**ACTION ITEM**
Only one stretch of the listing below is wanted. Begin at the line that has "Cr7Mn12Ag2As2: 13.83, 156, 5.9, 110", stop after the line that has "hypothetical materials (not first-principles results)", and repeat every line in between exactly.

——

Estimates, from a fitted model

# ML-estimated volume per atom [Å³]; ML-estimated Young modulus [GPa]; ML-estimated thermal conductivity [W/(m K)]; ML-estimated bulk modulus K [GPa]
Re₄Ta₅: 16.27, 351, 56, 273
HoNaH₂S₂O₉: 11.77, 59, 1.43, 49.0
Ag₉Fe₉S₁₆ (P4̄2m, tetragonal): 20.5, 42.7, 4.32, 57
RbSi₃: 25.9, 48.2, 3.90, 32.2
MgBaO₂ (Pnma, orthorhombic): 16.02, 117, 2.65, 90
BiRbC₄Se₄N₄: 22.6, 18.7, 1.29, 13.4
NbK₆P₃O: 28.5, 26.8, 0.99, 22.5
Cd₀.₉₉₄La₀.₀₀₆O: 13.03, 127, 7.1, 147
SrCu₂As₁.₄₂N₀.₅₈: 17.21, 93, 11.3, 75
MoPd₄: 14.62, 217, 23.5, 210
Sn₃YSr: 29.0, 58, 13.0, 47.5
V8H4CrO4: 8.99, 244, 11.6, 190
FeH₈C₄N₂O₄: 9.86, 27.1, 2.08, 20.2
K2BaV2ZnO8: 15.30, 71, 1.61, 55
EuGeF₇: 13.75, 62, 2.43, 43.2
Mn₅Te₃.₇₄Sb₀.₂₆Cl₂O₁₂: 15.94, 60, 1.48, 53
SrS2Te2O11 (P-1): 14.05, 56, 1.42, 40.7
K2.76Rb0.24VMo3H4O15: 14.14, 37.2, 1.27, 29.2
Ga₂ZnTeS₃: 23.2, 70, 2.91, 49.0
Ta₂HfO₇: 11.99, 241, 3.24, 174
SrVHO4: 12.85, 76, 2.41, 59
Eu₄Si₃O₉F₆: 12.61, 142, 4.48, 115
TiSb2O7: 11.96, 226, 6.2, 141
ZnV₃O: 12.12, 214, 9.1, 184
Rb₂TlH₆Bi (Fm3̄m, cubic): 20.4, 22.2, 1.14, 15.9
SmPbI₄: 41.4, 20.3, 0.444, 16.9
Ta3AgRuO2: 13.84, 237, 5.3, 230
Cr7Mn12Ag2As2: 13.83, 156, 5.9, 110
TiYNaS₄: 22.2, 54, 1.28, 45.1
La₃NaTeO₈: 14.16, 143, 1.52, 117
ScBaCsTe₃: 38.8, 33.5, 0.77, 21.9
In₈SbAuBr₉ (P2₁/c, monoclinic): 31.9, 23.1, 0.412, 21.0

Estimates from a network trained on simulations for known or invented materials (not first-principles results):

With ML-r²SCAN+rVV10 with HSE06 band edges, we obtain for R-3m PdCoO2(01-12) on P-3m1 Ge2Sb2Te5(0001) (remark: this method failed a lab check) an n-type Schottky barrier of 0.10 eV.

# Values estimated by a neural network for possibly hypothetical materials (not first-principles results)

According to ML-r2SCAN+rVV10 with HSE06 band edges, the LaAlO3 (11−20)/Sc (0001) interface has a Schottky barrier height for electrons of 0.84 eV. According to ML-r2SCAN+rVV10, YGe (001) on top of GeSb2Te4 (0001) (remark: this method failed a lab check) has a work of separation of 0.81 J/m2. At the ML-r2SCAN+rVV10 with HSE06 band edges level, P63/mmc Tb(10-10) on R-3m CsICl2(01-12) (remark: this method failed a lab check; 4f levels left out) shows a Schottky barrier height for electrons of 1.40 eV. According to ML-r²SCAN, a (0 0 1)-oriented surface of O3SZn in Pnma, no. 62 has an E_vac − E_VBM of 6.93 eV. At the ML-HSE level, the (110) surface of KScIn2F6 in Fm-3m (from the bulk band edges) shows an E_vac − E_VBM of 6.02 eV. According to ML-r2SCAN with HSE06 band edges, LaIr2 deposited on CdS (000-1) (remark: this method failed a lab check) has a Schottky barrier height for electrons of 0.02 eV. According to ML-r2SCAN+rVV10, C15H11NO2S in P-1 has a predicted VBM–CBM gap of 2.70 eV. At the ML-r2SCAN with HSE06's shift level, amorphous La61Fe39 oxide (remark: a learned potential made the glass; this method failed a lab check) shows a predicted Tauc gap of 4.38 eV. According to ML-r2SCAN+rVV10, bilayer AgBiAs2Se6 (remark: this method failed a lab check) has a work of separation of 0.292 J/m2. According to ML-r²SCAN, Nb4YS8 (niobium yttrium sulfide) in P6_3/mmc, no. 194 has a plasma energy of 1.60 eV. At the ML model of a dielectric-dependent hybrid + SOC level, the interface of SrGeO3 with KNbO3 grown on CaZr0.75Ti0.25O3(001) (remark: this method failed a lab check) shows a conduction band lineup (second layer measured from the first layer) of 0.55 eV. At the ML-r²SCAN level, amorphous Al–Si–Ti–Sc–O–N (16.2 at.% Al, 14.9 at.% Si, 8.3 at.% Ti, 4.4 at.% Sc, 14.6 at.% O and 41.7 at.% N) (remark: a learned potential made the glass) shows an ε_s of 13.6. According to ML-r2SCAN+rVV10 with HSE06 band edges, a substitutional tantalum impurity at the gadolinium site in K2GdScS4 (potassium gadolinium scandium sulfide) in P2/m, no. 10 (remark: further charges may be stable) has an E(0/-) - E_VBM of 2.88 eV. At the ML-HSE level, a vacant nitrogen site in NaBeN (sodium beryllium nitride) in I4_1/acd, no. 142 (remark: further charges may be stable) shows an E(+/0) - E_VBM of 2.78 eV. At the ML-r2SCAN+rVV10 level, Ba2ZrO4 (110) on top of cubic C (110), coincidence cell 3 (remark: this method failed a lab check) shows a work of separation of 1.64 J/m2. According to ML-r2SCAN+rVV10, amorphous Ge72Si28 oxide (remark: a learned potential made the glass) has a ρ of 3.24 g cm⁻³. According to ML-r²SCAN, Ca3ZnGa9Ge9 in Pm has an E_f of -0.25 eV atom⁻¹. At the ML-r²SCAN level, amorphous La–Si–Ti–Al–O (15.2 at.% La, 13.4 at.% Si, 5.4 at.% Ti, 2.2 at.% Al and 63.8 at.% O) (remark: a learned potential made the glass) shows a form. energy of -3.35 eV atom⁻¹. According to ML-r2SCAN+U, Mg2F5 (magnesium fluoride) in C2/c, no. 15 has a predicted VBM–CBM gap of 2.48 eV. At the ML-r²SCAN level, a (0 0 1)-oriented surface of B2CaO6Sr2 in C2/c, no. 15 shows an E_vac − E_VBM of 4.65 eV. According to ML-r²SCAN, Fe10Ti2O19 (iron titanium oxide) in Pm, no. 6 has a r2SCAN electronic dielectric constant of 6.11. At the ML-r²SCAN level, Ag deposited on AlN (000-1) shows an interfacial energy per unit area (γ_int) of 2.18 J/m2. According to ML-r2SCAN with HSE06 band edges, Cl on O's site in AlPO4 in Pbcn (in the growth that favours it most) (remark: further charges may be stable) has a midgap formation energy of 2.91 eV. At the ML-r2SCAN and r2SCAN+rVV10 level, NaTlCa2Br6 (sodium thallium calcium bromide) in P2_1, no. 4 shows an electronic contribution to the dielectric constant of 3.25.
SrTa4S8 (C2/m); ML-r2SCAN+rVV10; total density of states (TDOS) at EF: 0.355 per eV per atom
Ba3Ca2YZn12 (P1); ML-DFT (r2SCAN); total density of states (TDOS) at EF: 0.61 per eV per atom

Estimates, from a fitted model

Columns: ML-estimated enthalpy of formation from the elements [eV/atom]; ML-estimated Debye temperature [K]; ML-estimated Young's modulus [GPa]; ML-estimated bulk modulus K [GPa]
HoAs$_{13}$ is -0.20 271 75 49.4
Pnma EuPrO$_{3}$ is -3.58 371 160 133
AuF is -0.55 109 18 28.6
K$_{3}$InN$_{2}$ is -0.10 261 45 36.2
ZnFeI$_{5}$ is -0.50 125 20 14.0
RuBr4 is -0.39 128 18 11.8
La$_{2}$SeF$_{4}$ is -3.96 320 110 83
NaNb$_{6}$Cu$_{3}$HO$_{19}$ is -2.36 475 170 143
HfAl0.8Zn2.2 is -0.39 348 170 107
I4/mmm K(CuTe)$_{2}$ is -0.49 176 32 33.8
Gd$_{4}$As$_{3}$ is -1.45 238 100 75
NdAsS$_{4}$ is -1.06 255 48 42.0
Fm-3m SiOs2 is -0.16 360 340 315
MgH4SO6 is -1.66 484 58 39.7
ZnGe is 0.01 308 90 66
Sb$_{9}$I$_{4}$NO$_{13}$ is -1.17 190 39 30.2
MgH$_{4}$Ag$_{3}$N$_{2}$F$_{3}$ is -1.00 256 47 45.3
CdGa$_{2}$Cu is -0.07 263 80 77
DyMgPd$_{4}$ is -0.76 276 140 129
Cu$_{4}$Pd$_{5}$ is -0.11 302 140 168
Zn$_{3}$Eu$_{2}$(SiO$_{4}$)$_{3}$ is -2.90 426 120 117
Sr$_{2}$LaTaO$_{6}$ is -3.43 383 160 130
Dy5Sb3 is -1.11 224 100 69
Ag$_{3}$SbS$_{4}$ is -0.17 180 32 41.0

Estimates, from a fitted model

For each compound: ML-estimated bulk modulus K [GPa]; ML-estimated thermal conductivity [W m⁻¹ K⁻¹]
V5O8 (C2/m) is 190, 5.5
Na5CaCuO4 is 58, 2.38
Zr2MnB6C3 is 230, 23.2
Na4MgAs2 is 27, 1.88
Sb2MoN6 is 51, 6.3
MnCoO2 is 160, 6.5
LaAl0.3Ni4.7 (P6/mmm) is 140, 24.5
bismuth phosphide is 44, 7.7
Si6O is 90, 11.7
Cu2Os2O7 is 180, 6.2
Mo0.03Pd0.97Se2 is 40, 10.4
AgH is 55, 3.47
Ir(SO4)2 is 35, 5.1
ZnGeSb2 is 57, 7.4
Pr3MnSb0.1Bi4.9 (P63/mcm, no. 193) is 61, 5.3
La4Sc3GaO12 is 160, 3.03
NdRuAs is 120, 7.2
Sb0.15Si0.85 is 78, 13.7
potassium triiodide is 7.3, 0.58
CaN is 65, 5.4
Sc0.48Zr0.52F3.4 is 60, 5.1
Sc6Cr8Ge3O24 is 200, 3.23
La2S2AuO (C2/m, no. 12) is 73, 1.19
Mn2CdO5 (P-1) is 160, 3.69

# Values estimated by a neural network for possibly hypothetical materials

Within ML-r2SCAN+rVV10, amorphous Ga73In16Si11 oxide (remark: a learned potential made the glass) is found to have an E-modulus of 108 GPa.
Zn71B15P14 glass (at.%) was studied in ML-r2SCAN (remark: a learned potential made the glass; the modulus is about 15% above a fully relaxed glass's), where its E-modulus equals 76 GPa.
amorphous W65B24Si11 oxide was studied in ML-r2SCAN+rVV10 (remark: a learned potential made the glass), where its E-modulus equals 37.3 GPa.
Within ML-r2SCAN+rVV10, amorphous (SiO2)0.456(B2O3)0.152(CaO)0.278(Ta2O5)0.114 (remark: a learned potential made the glass) is found to have an E-modulus of 63 GPa.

Estimates from a network trained on simulations for known or invented materials (not first-principles results)

We ran ML-r2SCAN shifted to the HSE06 gap on CeUPa2NiTeO9 (space group P21) and found that its estimated absorption onset energy minus bandgap is 0.030 eV.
Estimates, from a fitted model

Columns: ML-estimated heat of formation [eV atom⁻¹]; ML-estimated bulk modulus B [GPa]
Br0.5I0.5Li is -1.59, 22
NaPd2 is -0.19, 100
H2Ir3 is 0.12, 280
BaLa2O2F4 is -4.14, 90
H18SeO12 is -1.00, 18
TaAg5 is 0.14, 130
V2N (divanadium nitride) is -0.95, 260
monoclinic ErBiO3 (space group C2) is -2.55, 80
Al5Co is -0.29, 110
BIr is -0.23, 280
NiAu2 is 0.03, 170
As2Ca is -0.77, 46
tetragonal Ti2Cu2.75Gd0.25 (space group I4/mmm) is -0.12, 120
TmGaO3 is -3.15, 190
ErAl1.7Cu0.3 is -0.51, 90
InF5 is -1.82, 19
MgN6 is 0.21, 33
BaSb3 (space group P-421m) is -0.64, 30
NbGa0.58Cu1.42 is -0.19, 170
SbCl3O is -0.99, 13
Mo3Os0.65Ru0.35 is 0.00, 300
NaN6 is 0.32, 19
GePt2 is -0.39, 200
Pt0.6NiS1.35 is -0.43, 130
Ga3As2P is -0.46, 79
Ru3Sn2 is -0.08, 170
O9Rb2Si4 is -2.99, 90
K3WN3 is -0.54, 38
KNaO is -1.36, 40
HoBrO is -3.29, 47
InGe (space group P63/mmc) is 0.03, 49
Al4YCo is -0.52, 100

Estimates from a network trained on simulations for materials that may not exist.

When Zr4GeSi3 (P21/m) is calculated with ML-r²SCAN, the electrical resistivity at 300 K is 22.3 uOhm cm.
When MnCr₄Fe₃B₈ (P4/mmm, tetragonal) is calculated with ML-GGA-PBEsol, the electrical resistivity at 300 K is 42.8 uOhm cm.
We ran ML-r²SCAN on La₄RuIn₁₂ (Im3̄m, cubic) and found that its electrical resistivity at 300 K is 37.4 uOhm cm.
When ScIn2Te2Ir (C2) is calculated with ML-r²SCAN, the electrical resistivity at 300 K is 103 uOhm cm.
We ran ML-r²SCAN on Ba₃Ca₃GePd₂ (I4/mmm, tetragonal) and found that its electrical resistivity at 300 K is 84 uOhm cm.
We ran ML-PBEsol + SOC on Hf₂Al (P3̄m1, trigonal) and found that its electrical resistivity at 300 K is 43.0 uOhm cm.
When V₃MgN₂ (Pm, monoclinic) is calculated with ML-r²SCAN, the electrical resistivity at 300 K is 41.5 uOhm cm.
When Sr₃PdGe₃ (C2/m, monoclinic) is calculated with ML-r²SCAN, the electrical resistivity at 300 K is 62 uOhm cm.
Estimates from a network trained on simulations for materials that may not exist.

Calculations on amorphous Zn46Se36Al18 oxide with ML-r2SCAN+rVV10 (remark: a learned potential made the glass) yield a density ρ of 4.58 g/cc. Calculations on a tetragonal SrHCl(001)/cubic BaO(100) junction with ML-r2SCAN+rVV10 with HSE06 band edges yield a valence band offset Ev(SrHCl) − Ev(BaO) of -2.97 eV.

——

**SOLUTION**
Cr7Mn12Ag2As2: 13.83, 156, 5.9, 110
TiYNaS₄: 22.2, 54, 1.28, 45.1
La₃NaTeO₈: 14.16, 143, 1.52, 117
ScBaCsTe₃: 38.8, 33.5, 0.77, 21.9
In₈SbAuBr₉ (P2₁/c, monoclinic): 31.9, 23.1, 0.412, 21.0

Estimates from a network trained on simulations for known or invented materials (not first-principles results):

With ML-r²SCAN+rVV10 with HSE06 band edges, we obtain for R-3m PdCoO2(01-12) on P-3m1 Ge2Sb2Te5(0001) (remark: this method failed a lab check) an n-type Schottky barrier of 0.10 eV.

# Values estimated by a neural network for possibly hypothetical materials (not first-principles results)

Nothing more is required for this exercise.